Task statement. At the line that contains "Within r2SCAN+rVV10, Rb2Nd2NpS6", begin setting down every line word for word, and stop after the last line of the listing.

Given records.
According to r2SCAN+U, MgMo2O2(PO4)2 in P1 (remark: without LO-TO splitting) has a highest-frequency Γ mode without LO–TO splitting of 1125 cm-1.
At the r²SCAN level, beta-lithium beryllium silicate (remark: signs depend on the cell's orientation) shows an e31 of 0.11 C/m2, an e32 of -0.11 C/m2, an e33 of 0.00 C/m2 and an e35 of -0.21 C/m2.
According to HSE06 + spin-orbit coupling, Hg3CdS4 in I-42m has an a-axis electrical conductivity per relaxation time σ/τ of the undoped material at 600 K of 0.0019 ×10¹⁸ per Ω m s, an a-axis electrical conductivity per relaxation time σ/τ of the undoped material at 900 K of 0.048 ×10¹⁸ per Ω m s, a conductivity-to-relaxation-time ratio (undoped, c direction, 600 K) of 0.0019 ×10¹⁸ per Ω m s and a conductivity-to-relaxation-time ratio (undoped, c direction, 900 K) of 0.048 ×10¹⁸ per Ω m s.
According to HSE06 + spin-orbit coupling, Ga2GeSe in I-42d has an a-axis electrical conductivity per relaxation time σ/τ of the undoped material at 900 K of 0.0051 ×10¹⁸ per Ω m s and a conductivity-to-relaxation-time ratio (undoped, c direction, 900 K) of 0.0050 ×10¹⁸ per Ω m s.
At the r2SCAN+U level, MnBaTeO6 in P312 (at a temperature of 600 K) shows a frequency at 50% cumulative lattice thermal conductivity for 100 nm grains of 84 cm-1 and a frequency at 90% cumulative lattice thermal conductivity for 100 nm grains of 311 cm-1.
According to r²SCAN, niobium tin carbide MAX phase has a mean linear CTE at 300 K of 7.6 ×10⁻⁶ K⁻¹, a mean CLTE, 300 K to 1000 K of 8.3 ×10⁻⁶ K⁻¹, a full-QHA average linear expansion coefficient α at 300 K of 8.0 ×10⁻⁶ K⁻¹, a Gruneisen constant at 300 K of 1.70, a thermal pressure coefficient γV at 300 K of 3.8 MPa/K and a zero-point volume expansion of 0.43 % of volume. As measured, it has a linear thermal expansion coefficient of 9.3 10⁻⁶/K (average over a and c axes, high-temperature diffraction).
At the r2SCAN+rVV10 level, Ca6P3N in R-3 shows an rms displacement of Ca along c at 298 K of 0.121 Å, a root mean square atomic displacement (Ca, ⊥ c, 298 K) of 0.102 Å, an rms displacement of P along c at 298 K of 0.123 Å, a root mean square atomic displacement (P, ⊥ c, 298 K) of 0.098 Å, an rms displacement of N along c at 298 K of 0.108 Å and a root mean square atomic displacement (N, ⊥ c, 298 K) of 0.097 Å.
According to r²SCAN, Ti3P-type Nb3Si in P4_2/n (at a temperature of 300 K) (remark: metallic, and in good metals electrons carry most of the heat; the lattice part leaves out scattering by electrons, so may be too high) has a PBEsol Wiedemann-Franz electronic thermal conductivity κel at 300 K of 6.6 W m-1 K-1, a κ_lat of 10 W m-1 K-1, a phonon thermal conductivity of the isotopically pure crystal of 10 W m-1 K-1, a phonon thermal conductivity for a grain size of 100 nm of 5.8 W m-1 K-1, a phonon thermal diffusivity of 4.8 mm²/s, a heat capacity at constant volume (Cv) of 2.19 MJ/(m³ K) and a heat-capacity-weighted phonon–phonon linewidth in per cent of frequency of 0.48.
According to r²SCAN, MoNb12O33 in P1 has a peak center of the strongest Raman line of 575 cm-1, a percent area of the most intense Raman band of 15, a Raman efficiency dS/dΩ of the most intense line of 830 ×10⁻⁹ per cm per sr, a differential Raman cross section per unit volume summed over all lines of 5700 ×10⁻⁹ per cm per sr and an average high-frequency dielectric constant ε∞ of 5.12.
At the r2SCAN+rVV10 level, CuGd2RbSe4 in Cmcm (at a temperature of 300 K) shows a percentage ratio of third-order to harmonic forces under classical thermal sampling of 21, a four-phonon scattering as a percentage of all scattering of heat-carrying phonons of 13 and a percent of lattice heat conduction due to interband phonon tunneling of 7.
According to r2SCAN+U, CoY2GeO6 in P2_1/c (remark: without LO-TO splitting) has a highest-frequency Γ mode without LO–TO splitting of 678 cm-1.
At the r2SCAN+U+rVV10 level, FeI2 in C2/m shows a phonon cutoff frequency of 197 cm-1, a zone-center wavenumber νLO of the highest longitudinal mode of 195 cm-1, a mean vibrational frequency of 100 cm-1, a Debye temperature from the first moment of the phonon density of states of 192 K, a largest phonon band gap of 7 cm-1 and a phonon zero-point energy EZP of 18.6 meV per atom.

Computed values

CoFeO(BO3) warwickite was studied in r2SCAN+U, where its magnetic moment per atom equals 0.3 μ_B/atom.

Ag2ZnO2 (P43212) was studied in r2SCAN, where its minimum Zn–O interatomic distance equals 1.95 Å and its minimum Ag–O interatomic distance equals 2.15 Å.

ZrFe4Sn (F-43m) was studied in r2SCAN, where its first-neighbor distance r(Fe–Fe) equals 2.48 Å, its minimum Zr–Fe interatomic distance equals 2.94 Å and its minimum Fe–Sn interatomic distance equals 2.95 Å.

TaNi12Sn3 (P4/mmm) was studied in r2SCAN, where its Ta-5d N(EF) per eV per Ta atom equals 0.11, its Ni-3d N(EF) per eV per Ni atom equals 0.22, its Sn-5s N(EF) per eV per Sn atom equals 0.003 and its Sn-5p N(EF) per eV per Sn atom equals 0.19.

Within r2SCAN, MgIr4B4 (P42/nmc) is found to have a mean atomic volume of 12 A^3/atom.

Within r2SCAN, CaPt2AuO6 (Cmmm) is found to have a CIE 1976 lightness of 58, a CIELAB a* of 0.00, a colour coordinate b* of -5 and a metric chroma C*ab of 5.

TaRhCu (Imm2) was studied in r2SCAN, where its modulus of rigidity equals 76.5 GPa, its Young's modulus (Y) equals 206 GPa, its Poisson's ratio equals 0.35, its D_calc equals 13.4 g/cm^3, its bulk modulus under hydrostatic loading equals 227 GPa and its AU equals 2.2.

Cs2Zn4V4O15 (C2/c) was studied in r2SCAN, where its non-SOC r2SCAN band gap equals 3.59 eV.

Pd5In (Cmmm) was studied in r2SCAN, where its absorptive part of the interband relative permittivity at 3 eV equals 10 and its absorptive part of the interband relative permittivity at 5 eV equals 5.6.

Within r2SCAN, La4Cu2O (I4/mmm) is found to have a volume-normalised absorption cross-section of a small spherical particle in water over 400–700 nm of 23 μm²/μm³ and a volume-normalised absorption cross-section of a small spherical particle in water over 700–1350 nm of 6.4 μm²/μm³.

Within HSE06, Cs5SbS4F2 (Amm2) is found to have a computed minimum direct energy gap of 3.37 eV, a computed band-gap energy (incl. SOC) of 3.37 eV and a computed SOC-corrected minimum direct gap of 3.37 eV.

Within r2SCAN, MnRu5Al6 (Immm) is found to have a mean atomic volume of 13 A^3/atom.

MgAgZnAl2 (I4mm) was studied in r2SCAN, where its spectral width of the hyperbolic regime equals 0.10 eV and its absorptive part ε2 of the interband dielectric function averaged from 800 to 2500 nm equals 36.

Y6P5 (C2/m) was studied in r2SCAN, where its ΔHf equals -1.7 eV per atom.

Within r2SCAN+rVV10, C12H8INO2 (Fdd2) is found to have a pressure derivative of the band gap of -154 meV/GPa, a computed volumetric deformation potential of the energy gap of 1.99 eV, a computed derivative of the smallest direct gap with respect to ln V of 1.45 eV and a bulk modulus under hydrostatic loading of 12.9 GPa.

Within r2SCAN, Sr4AgF10 (R-3m) is found to have a D_calc of 4.61 g/cm^3.

Ca3Zn2Al4 (C2/m) was studied in r2SCAN, where its 11 component of the elastic stiffness tensor in Voigt notation equals 107 GPa, its 12 component of the elastic stiffness tensor in Voigt notation equals 27.5 GPa, its 13 component of the elastic stiffness tensor in Voigt notation equals 20.2 GPa, its 22 component of the elastic stiffness tensor in Voigt notation equals 127 GPa, its 23 component of the elastic stiffness tensor in Voigt notation equals 27.5 GPa and its 33 component of the elastic stiffness tensor in Voigt notation equals 97.1 GPa.

Within r2SCAN, Th2Cr2C3 (C2/m) is found to have a Cr quadrupolar coupling constant CQ (absolute value) of 25.3 MHz and a Cr NQR frequency ν_NQR (highest line) of 12.8 MHz.

ordered Ba0.5Sr0.5NpO3 (Cmmm) was studied in r2SCAN+U, where its mean net atomic charge of Ba from Bader analysis equals 1.57 e, its mean net atomic charge of Sr from Bader analysis equals 1.64 e, its mean net atomic charge of Np from Bader analysis equals 2.46 e and its mean net atomic charge of O from Bader analysis equals -1.36 e.

Within r2SCAN+rVV10, Sc4ZrSb5 (Immm) is found to have a bulk modulus B0 of 78 GPa.

Within r2SCAN+rVV10, Rb2Nd2NpS6 (C2/m) is found to have a me* along b of 1.9 m_e and an a-axis electron effective mass of 5.5 m_e.

Within r2SCAN, La2Ni2GeP (P-6m2) is found to have a mean La Bader volume of 21.5 Å3, a mean Ni Bader volume of 16.6 Å3, a mean Ge Bader volume of 22.6 Å3 and a mean P Bader volume of 22.3 Å3.

ZnNiF5 (C2/c) was studied in r2SCAN+U, where its computed E_gap equals 1.3 eV.

C7H4FeN2O6 (Pna21) was studied in r2SCAN+rVV10, where its electron effective mass along c equals 13 m_e and its me* along b equals 23 m_e.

Reply to the task.
Within r2SCAN+rVV10, Rb2Nd2NpS6 (C2/m) is found to have a me* along b of 1.9 m_e and an a-axis electron effective mass of 5.5 m_e.

Within r2SCAN, La2Ni2GeP (P-6m2) is found to have a mean La Bader volume of 21.5 Å3, a mean Ni Bader volume of 16.6 Å3, a mean Ge Bader volume of 22.6 Å3 and a mean P Bader volume of 22.3 Å3.

ZnNiF5 (C2/c) was studied in r2SCAN+U, where its computed E_gap equals 1.3 eV.

C7H4FeN2O6 (Pna21) was studied in r2SCAN+rVV10, where its electron effective mass along c equals 13 m_e and its me* along b equals 23 m_e.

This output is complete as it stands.